INSTRUCTIONS TO FOLLOW
Of all the lines below, return only those starting with the line holding "Simulation summary" and going on through the line holding "monoclinic HfO2 (-111)", exactly as written.

PROVIDED DATA
[Start of Attachment]

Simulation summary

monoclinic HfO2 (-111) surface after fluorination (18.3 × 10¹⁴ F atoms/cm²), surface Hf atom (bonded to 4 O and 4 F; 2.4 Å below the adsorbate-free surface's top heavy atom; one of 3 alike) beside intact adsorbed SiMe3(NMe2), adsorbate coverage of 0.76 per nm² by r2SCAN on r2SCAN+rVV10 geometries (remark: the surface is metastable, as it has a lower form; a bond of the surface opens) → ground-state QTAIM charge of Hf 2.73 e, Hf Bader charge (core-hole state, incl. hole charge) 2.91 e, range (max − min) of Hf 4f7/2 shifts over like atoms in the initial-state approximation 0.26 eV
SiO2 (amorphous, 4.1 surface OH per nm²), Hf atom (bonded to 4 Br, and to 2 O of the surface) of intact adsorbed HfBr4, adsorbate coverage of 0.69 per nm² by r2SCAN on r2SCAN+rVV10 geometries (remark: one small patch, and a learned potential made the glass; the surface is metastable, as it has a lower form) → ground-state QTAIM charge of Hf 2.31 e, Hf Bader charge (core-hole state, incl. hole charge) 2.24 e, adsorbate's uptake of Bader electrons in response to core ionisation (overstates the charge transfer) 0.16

[End of Attachment]
[Start of Attachment]

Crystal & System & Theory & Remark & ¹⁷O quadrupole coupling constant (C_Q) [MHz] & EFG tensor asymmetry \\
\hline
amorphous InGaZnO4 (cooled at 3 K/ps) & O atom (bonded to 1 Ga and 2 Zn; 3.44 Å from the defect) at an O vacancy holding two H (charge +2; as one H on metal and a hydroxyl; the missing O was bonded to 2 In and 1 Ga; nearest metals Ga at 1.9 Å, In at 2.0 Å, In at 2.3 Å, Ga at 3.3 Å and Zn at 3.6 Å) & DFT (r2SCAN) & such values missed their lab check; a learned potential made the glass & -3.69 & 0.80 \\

[End of Attachment]
[Start of Attachment]

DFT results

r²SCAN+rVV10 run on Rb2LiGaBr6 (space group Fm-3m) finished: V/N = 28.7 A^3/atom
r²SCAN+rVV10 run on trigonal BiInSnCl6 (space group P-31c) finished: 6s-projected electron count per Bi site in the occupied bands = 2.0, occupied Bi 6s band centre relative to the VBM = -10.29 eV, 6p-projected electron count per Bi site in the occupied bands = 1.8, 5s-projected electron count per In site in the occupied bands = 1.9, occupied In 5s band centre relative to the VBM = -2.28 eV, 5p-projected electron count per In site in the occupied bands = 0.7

[End of Attachment]

RESULT
Simulation summary

monoclinic HfO2 (-111) surface after fluorination (18.3 × 10¹⁴ F atoms/cm²), surface Hf atom (bonded to 4 O and 4 F; 2.4 Å below the adsorbate-free surface's top heavy atom; one of 3 alike) beside intact adsorbed SiMe3(NMe2), adsorbate coverage of 0.76 per nm² by r2SCAN on r2SCAN+rVV10 geometries (remark: the surface is metastable, as it has a lower form; a bond of the surface opens) → ground-state QTAIM charge of Hf 2.73 e, Hf Bader charge (core-hole state, incl. hole charge) 2.91 e, range (max − min) of Hf 4f7/2 shifts over like atoms in the initial-state approximation 0.26 eV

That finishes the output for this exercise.